### Work required:
Please print exactly the line containing "[ML-predicted r2SCAN+rVV10] AuSn4(110)" and every line after it to the end of the records below, and nothing more.

Recorded data:
= = = = =

Estimates for ideal, clean interfaces

[ML-predicted r2SCAN+rVV10] Ge2ON2(110) [Cmc2_1] with a WC(11-20) [P-6m2] overlayer (remark: this method failed a lab check: work of separation): work of separation = 3.41 J/m²
[ML-predicted r2SCAN+rVV10] I4/mcm V5Si3(100) on Pm-3m LaCd(110): work of separation = 2.74 J/m²
[ML-predicted r2SCAN+rVV10] AuSn4(110) [Ccce] with a PrPt2(111) [Fd-3m] overlayer: work of separation = 2.48 J/m²
[ML-predicted r2SCAN+rVV10] BaS3(100) [P-42_1m] with a MnPt(110) [P4/mmm] overlayer (remark: this method failed a lab check: work of separation): work of separation = 2.05 J/m²
[ML-predicted r2SCAN+rVV10] Al(100) [Fm-3m] with a MoB(001) [I4_1/amd] overlayer: work of separation = 3.26 J/m²
[ML-predicted r2SCAN+rVV10] Pd(001) on NiGe(210) (MnP structure) (remark: this method has passed no lab check, and failed one on pairs that react): work of separation = 3.45 J/m²
[ML-predicted r2SCAN+rVV10] ZrB12(100) [Fm-3m] with a PrPt2(100) [Fd-3m] overlayer: work of separation = 3.84 J/m²
[ML-predicted r2SCAN+rVV10] Ba(110) on GeO2(110) (rutile structure) (remark: this method failed a lab check: a work of adhesion's change between two substrates): work of separation = 2.08 J/m²
[ML-predicted r2SCAN+rVV10] I4/mcm Hf2Ge(112) on Fm-3m Ir(111): work of separation = 4.85 J/m²
[ML-predicted r2SCAN+rVV10] Fm-3m Al(100) on P4/nmm CaHI(001) (remark: this method failed a lab check: work of separation): work of separation = 0.21 J/m²
[ML-predicted r2SCAN+rVV10] Ba2ZrO4(001) [I4/mmm] with a ScNiBi(110) [F-43m] overlayer: work of separation = 1.24 J/m²
[ML-predicted r2SCAN+rVV10] Fd-3m SrPd2(111) on Fm-3m Al(110): work of separation = 2.32 J/m²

= = = = =

### Your response:
[ML-predicted r2SCAN+rVV10] AuSn4(110) [Ccce] with a PrPt2(111) [Fd-3m] overlayer: work of separation = 2.48 J/m²
[ML-predicted r2SCAN+rVV10] BaS3(100) [P-42_1m] with a MnPt(110) [P4/mmm] overlayer (remark: this method failed a lab check: work of separation): work of separation = 2.05 J/m²
[ML-predicted r2SCAN+rVV10] Al(100) [Fm-3m] with a MoB(001) [I4_1/amd] overlayer: work of separation = 3.26 J/m²
[ML-predicted r2SCAN+rVV10] Pd(001) on NiGe(210) (MnP structure) (remark: this method has passed no lab check, and failed one on pairs that react): work of separation = 3.45 J/m²
[ML-predicted r2SCAN+rVV10] ZrB12(100) [Fm-3m] with a PrPt2(100) [Fd-3m] overlayer: work of separation = 3.84 J/m²
[ML-predicted r2SCAN+rVV10] Ba(110) on GeO2(110) (rutile structure) (remark: this method failed a lab check: a work of adhesion's change between two substrates): work of separation = 2.08 J/m²
[ML-predicted r2SCAN+rVV10] I4/mcm Hf2Ge(112) on Fm-3m Ir(111): work of separation = 4.85 J/m²
[ML-predicted r2SCAN+rVV10] Fm-3m Al(100) on P4/nmm CaHI(001) (remark: this method failed a lab check: work of separation): work of separation = 0.21 J/m²
[ML-predicted r2SCAN+rVV10] Ba2ZrO4(001) [I4/mmm] with a ScNiBi(110) [F-43m] overlayer: work of separation = 1.24 J/m²
[ML-predicted r2SCAN+rVV10] Fd-3m SrPd2(111) on Fm-3m Al(110): work of separation = 2.32 J/m²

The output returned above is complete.